Exercise. Repeat the entries shown below with every word and mark intact.

-=-=-

{"compound": "Sc2MnS4", "space_group": "#12", "system": "gold at the manganese position, 1-in-4 replacement", "method": "LC-ωPBE", "remark": "doubtful", "calculated widest gap in the density of states around E_F [eV]": 5.051, "calculated gap between the highest occupied and lowest unoccupied levels [eV]": 5.051}
{"compound": "CoNiCuAl3", "space_group": "#99", "system": "(110) facet, film thickness 6.1 Å", "method": "SOGGA", "remark": "doubtful: it includes the strain energy of another functional's geometry", "surface energy γ [J/m²]": 1.97}
{"compound": "Pb4SnSTe4", "space_group": "#8", "system": "(010) facet, film thickness 4.6 Å", "method": "DFT (LDA)", "EA [eV]": 3.95}
{"compound": "chalcopyrite CuGaTe2", "space_group": "#122", "system": "aluminum at the copper position, 1-in-8 replacement", "method": "MACE-MPA-0+D3(BJ) (machine-learned potential)", "substitutional energy [eV]": 0.39}
{"compound": "SrMgLaIn", "space_group": "#216", "method": "HSE03", "calculated VBM–CBM gap [eV]": 0.00}
{"compound": "CaMgNiGe2", "space_group": "#119", "system": "scandium at the calcium position, 1-in-5 replacement", "method": "DFT-r2SCAN", "unit cell dimension a [Å]": 4.060, "length of lattice vector c [Å]": 10.97, "mean dopant-site bond length (CN = 16) [Å]": 3.240, "volumetric strain based on volume per atom [%]": -2.237}
{"compound": "Ag2GeSiTe4", "space_group": "#42", "system": "gold at the germanium position, 1-in-4 replacement", "method": "r²SCAN+D3(BJ)", "remark": "doubtful", "substitutional energy [eV]": 0.07}
{"compound": "SnTe5", "space_group": "#10", "method": "DFT-PBEsol", "DOS near E_F (about ±0.2 eV) [states/eV per atom]": 0.476}
{"compound": "Ba2CaAlGaP4", "space_group": "#8", "method": "PBEsol+D3", "remark": "doubtful: it includes the strain energy of another functional's geometry", "mixing enthalpy with respect to C2/m Ba2CaAl2P4 and C2/m Ba2CaGa2P4 [meV atom⁻¹]": 0.749}
{"compound": "AlB4P3As2", "space_group": "R3m", "method": "DFT-HSE06", "calculated widest gap in the density of states around E_F [eV]": 0.972, "calculated gap between the highest occupied and lowest unoccupied levels [eV]": 0.972}
{"compound": "Ta4Mn", "space_group": "#87", "method": "PET-OMat-S (machine-learned potential)", "average volume per atom [Å³/atom]": 16.8}
{"compound": "NiBiO4", "space_group": "I41md", "system": "(100) surface, 10.0 Å film", "method": "DFT-r2SCAN", "surface energy γ [J/m²]": 0.75}
{"compound": "L12 TaCo3", "system": "sodium at the tantalum position, 1-in-8 replacement", "method": "DFT-r2SCAN", "DOS near E_F (about ±0.4 eV) [states/eV per atom]": 1.013}
{"compound": "Ba3NiRu2Ir3Sb6", "space_group": "#22", "method": "PET-OMat-S (machine-learned potential)", "G_H [GPa]": 23.82, "Hill Young's modulus E_H [GPa]": 63.06, "highest Γ-point phonon frequency of the simulation cell [cm⁻¹]": 218.4, "ν_H": 0.324, "aggregate compressional wave velocity V_P [km/s]": 3.243, "v_t (polycrystal) [km/s]": 1.655}
{"compound": "Sr2PdIn2Sn4", "space_group": "#139", "system": "(101) facet, film thickness 11.4 Å", "method": "DFT-r2SCAN", "surface energy γ [J/m²]": 0.52}
{"compound": "Nb2Mo2O11", "space_group": "R-3m", "system": "sheet, 2 layers", "method": "HSE06+D3", "electron band mass [mₑ]": 0.55}
{"compound": "CuTa2O6", "space_group": "#44", "system": "(100) facet, film thickness 11.3 Å", "method": "DFT-HSE06", "magnetic moment [μB/atom]": 0.11}
{"compound": "LiH3NI", "space_group": "#4", "system": "neutral missing hydrogen atom (site 3 of 3), simulation box of 24 atoms", "method": "rVV10", "net spin magnetic moment per cell [μB]": 1}
{"compound": "Ti3Ni", "space_group": "Cmcm", "system": "(001) surface, 6.1 Å film", "method": "HSE12s", "calculated VBM–CBM gap [eV]": 0.00}
{"compound": "YCu3Al2", "space_group": "#63", "system": "zirconium at the yttrium position, 1-in-4 replacement", "method": "PET-OMat-S (machine-learned potential)", "substitutional energy [eV]": 0.59}
{"compound": "Nb5Ir7", "space_group": "#25", "system": "neutral missing niobium atom (site 3 of 3), simulation box of 24 atoms", "method": "r²SCAN+SOC", "DOS near E_F (about ±0.4 eV) [states/eV per atom]": 0.813}
{"compound": "Mg5LaY2", "space_group": "I4/mmm", "method": "PET-OMAD-S (machine-learned potential)", "softest optical mode frequency at q = 0 (negative if unstable) [cm⁻¹]": 76.81}
{"compound": "PbGeI4", "space_group": "#12", "method": "HISS+SOC", "calculated lowest direct band-gap energy E_dir [eV]": 2.432}
{"compound": "CdZn3Sn2O8", "space_group": "R-3m", "system": "neutral Zn vacancy, 28-atom cell", "method": "r²SCAN+D3(BJ)", "net spin magnetic moment per cell [μB]": 2, "largest single-site spin moment (m_max) [μB]": 0.205}
{"compound": "NbRu2Al", "space_group": "Fm-3m", "system": "Bi substituting for Al, 1 in 8", "method": "DFT-r2SCAN", "substitutional energy [eV]": 4.19}
{"compound": "GaAl2N3", "space_group": "I-4m2", "system": "(100) surface, 9.4 Å film", "method": "DFT-r2SCAN", "EA [eV]": 3.12}
{"compound": "Sc2NiAl4Si2", "space_group": "#139", "system": "(101) facet, film thickness 7.8 Å", "method": "DFT-PBEsol", "E_vac − E_F [eV]": 4.23}
{"compound": "HfFe4Ge2", "space_group": "#136", "method": "SevenNet-l3i5 (machine-learned potential)", "average volume per atom [Å³/atom]": 13.2}
{"compound": "Ba3Zn2Sn2Pb2", "space_group": "#8", "method": "DFT-PBEsol", "heat of formation [eV/atom]": -0.51}
{"compound": "Al4B2As3Sb3", "space_group": "#8", "system": "selenium at the arsenic position (next to 1 B), dopant: Se, 16.7%", "method": "r²SCAN+D4", "calculated gap between the highest occupied and lowest unoccupied levels [eV]": 0.000}
{"compound": "Sc5SiSe2S2", "space_group": "#12", "method": "WC", "remark": "doubtful: it includes the strain energy of another functional's geometry", "mixing enthalpy with respect to I4/m Sc5SiSe4 and I4/m Sc5SiS4 [meV atom⁻¹]": 9.358}
{"compound": "delafossite YCuO2", "space_group": "R-3m", "system": "Si substituting for O, 12.5% Si", "method": "evGW@r²SCAN", "calculated widest gap in the density of states around E_F [eV]": 1.124, "calculated gap between the highest occupied and lowest unoccupied levels [eV]": 1.124, "experimental value": "undoped YCuO2 (phase not stated): optical gap = 3.5 eV"}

-=-=-

Answer section.
{"compound": "Sc2MnS4", "space_group": "#12", "system": "gold at the manganese position, 1-in-4 replacement", "method": "LC-ωPBE", "remark": "doubtful", "calculated widest gap in the density of states around E_F [eV]": 5.051, "calculated gap between the highest occupied and lowest unoccupied levels [eV]": 5.051}
{"compound": "CoNiCuAl3", "space_group": "#99", "system": "(110) facet, film thickness 6.1 Å", "method": "SOGGA", "remark": "doubtful: it includes the strain energy of another functional's geometry", "surface energy γ [J/m²]": 1.97}
{"compound": "Pb4SnSTe4", "space_group": "#8", "system": "(010) facet, film thickness 4.6 Å", "method": "DFT (LDA)", "EA [eV]": 3.95}
{"compound": "chalcopyrite CuGaTe2", "space_group": "#122", "system": "aluminum at the copper position, 1-in-8 replacement", "method": "MACE-MPA-0+D3(BJ) (machine-learned potential)", "substitutional energy [eV]": 0.39}
{"compound": "SrMgLaIn", "space_group": "#216", "method": "HSE03", "calculated VBM–CBM gap [eV]": 0.00}
{"compound": "CaMgNiGe2", "space_group": "#119", "system": "scandium at the calcium position, 1-in-5 replacement", "method": "DFT-r2SCAN", "unit cell dimension a [Å]": 4.060, "length of lattice vector c [Å]": 10.97, "mean dopant-site bond length (CN = 16) [Å]": 3.240, "volumetric strain based on volume per atom [%]": -2.237}
{"compound": "Ag2GeSiTe4", "space_group": "#42", "system": "gold at the germanium position, 1-in-4 replacement", "method": "r²SCAN+D3(BJ)", "remark": "doubtful", "substitutional energy [eV]": 0.07}
{"compound": "SnTe5", "space_group": "#10", "method": "DFT-PBEsol", "DOS near E_F (about ±0.2 eV) [states/eV per atom]": 0.476}
{"compound": "Ba2CaAlGaP4", "space_group": "#8", "method": "PBEsol+D3", "remark": "doubtful: it includes the strain energy of another functional's geometry", "mixing enthalpy with respect to C2/m Ba2CaAl2P4 and C2/m Ba2CaGa2P4 [meV atom⁻¹]": 0.749}
{"compound": "AlB4P3As2", "space_group": "R3m", "method": "DFT-HSE06", "calculated widest gap in the density of states around E_F [eV]": 0.972, "calculated gap between the highest occupied and lowest unoccupied levels [eV]": 0.972}
{"compound": "Ta4Mn", "space_group": "#87", "method": "PET-OMat-S (machine-learned potential)", "average volume per atom [Å³/atom]": 16.8}
{"compound": "NiBiO4", "space_group": "I41md", "system": "(100) surface, 10.0 Å film", "method": "DFT-r2SCAN", "surface energy γ [J/m²]": 0.75}
{"compound": "L12 TaCo3", "system": "sodium at the tantalum position, 1-in-8 replacement", "method": "DFT-r2SCAN", "DOS near E_F (about ±0.4 eV) [states/eV per atom]": 1.013}
{"compound": "Ba3NiRu2Ir3Sb6", "space_group": "#22", "method": "PET-OMat-S (machine-learned potential)", "G_H [GPa]": 23.82, "Hill Young's modulus E_H [GPa]": 63.06, "highest Γ-point phonon frequency of the simulation cell [cm⁻¹]": 218.4, "ν_H": 0.324, "aggregate compressional wave velocity V_P [km/s]": 3.243, "v_t (polycrystal) [km/s]": 1.655}
{"compound": "Sr2PdIn2Sn4", "space_group": "#139", "system": "(101) facet, film thickness 11.4 Å", "method": "DFT-r2SCAN", "surface energy γ [J/m²]": 0.52}
{"compound": "Nb2Mo2O11", "space_group": "R-3m", "system": "sheet, 2 layers", "method": "HSE06+D3", "electron band mass [mₑ]": 0.55}
{"compound": "CuTa2O6", "space_group": "#44", "system": "(100) facet, film thickness 11.3 Å", "method": "DFT-HSE06", "magnetic moment [μB/atom]": 0.11}
{"compound": "LiH3NI", "space_group": "#4", "system": "neutral missing hydrogen atom (site 3 of 3), simulation box of 24 atoms", "method": "rVV10", "net spin magnetic moment per cell [μB]": 1}
{"compound": "Ti3Ni", "space_group": "Cmcm", "system": "(001) surface, 6.1 Å film", "method": "HSE12s", "calculated VBM–CBM gap [eV]": 0.00}
{"compound": "YCu3Al2", "space_group": "#63", "system": "zirconium at the yttrium position, 1-in-4 replacement", "method": "PET-OMat-S (machine-learned potential)", "substitutional energy [eV]": 0.59}
{"compound": "Nb5Ir7", "space_group": "#25", "system": "neutral missing niobium atom (site 3 of 3), simulation box of 24 atoms", "method": "r²SCAN+SOC", "DOS near E_F (about ±0.4 eV) [states/eV per atom]": 0.813}
{"compound": "Mg5LaY2", "space_group": "I4/mmm", "method": "PET-OMAD-S (machine-learned potential)", "softest optical mode frequency at q = 0 (negative if unstable) [cm⁻¹]": 76.81}
{"compound": "PbGeI4", "space_group": "#12", "method": "HISS+SOC", "calculated lowest direct band-gap energy E_dir [eV]": 2.432}
{"compound": "CdZn3Sn2O8", "space_group": "R-3m", "system": "neutral Zn vacancy, 28-atom cell", "method": "r²SCAN+D3(BJ)", "net spin magnetic moment per cell [μB]": 2, "largest single-site spin moment (m_max) [μB]": 0.205}
{"compound": "NbRu2Al", "space_group": "Fm-3m", "system": "Bi substituting for Al, 1 in 8", "method": "DFT-r2SCAN", "substitutional energy [eV]": 4.19}
{"compound": "GaAl2N3", "space_group": "I-4m2", "system": "(100) surface, 9.4 Å film", "method": "DFT-r2SCAN", "EA [eV]": 3.12}
{"compound": "Sc2NiAl4Si2", "space_group": "#139", "system": "(101) facet, film thickness 7.8 Å", "method": "DFT-PBEsol", "E_vac − E_F [eV]": 4.23}
{"compound": "HfFe4Ge2", "space_group": "#136", "method": "SevenNet-l3i5 (machine-learned potential)", "average volume per atom [Å³/atom]": 13.2}
{"compound": "Ba3Zn2Sn2Pb2", "space_group": "#8", "method": "DFT-PBEsol", "heat of formation [eV/atom]": -0.51}
{"compound": "Al4B2As3Sb3", "space_group": "#8", "system": "selenium at the arsenic position (next to 1 B), dopant: Se, 16.7%", "method": "r²SCAN+D4", "calculated gap between the highest occupied and lowest unoccupied levels [eV]": 0.000}
{"compound": "Sc5SiSe2S2", "space_group": "#12", "method": "WC", "remark": "doubtful: it includes the strain energy of another functional's geometry", "mixing enthalpy with respect to I4/m Sc5SiSe4 and I4/m Sc5SiS4 [meV atom⁻¹]": 9.358}
{"compound": "delafossite YCuO2", "space_group": "R-3m", "system": "Si substituting for O, 12.5% Si", "method": "evGW@r²SCAN", "calculated widest gap in the density of states around E_F [eV]": 1.124, "calculated gap between the highest occupied and lowest unoccupied levels [eV]": 1.124, "experimental value": "undoped YCuO2 (phase not stated): optical gap = 3.5 eV"}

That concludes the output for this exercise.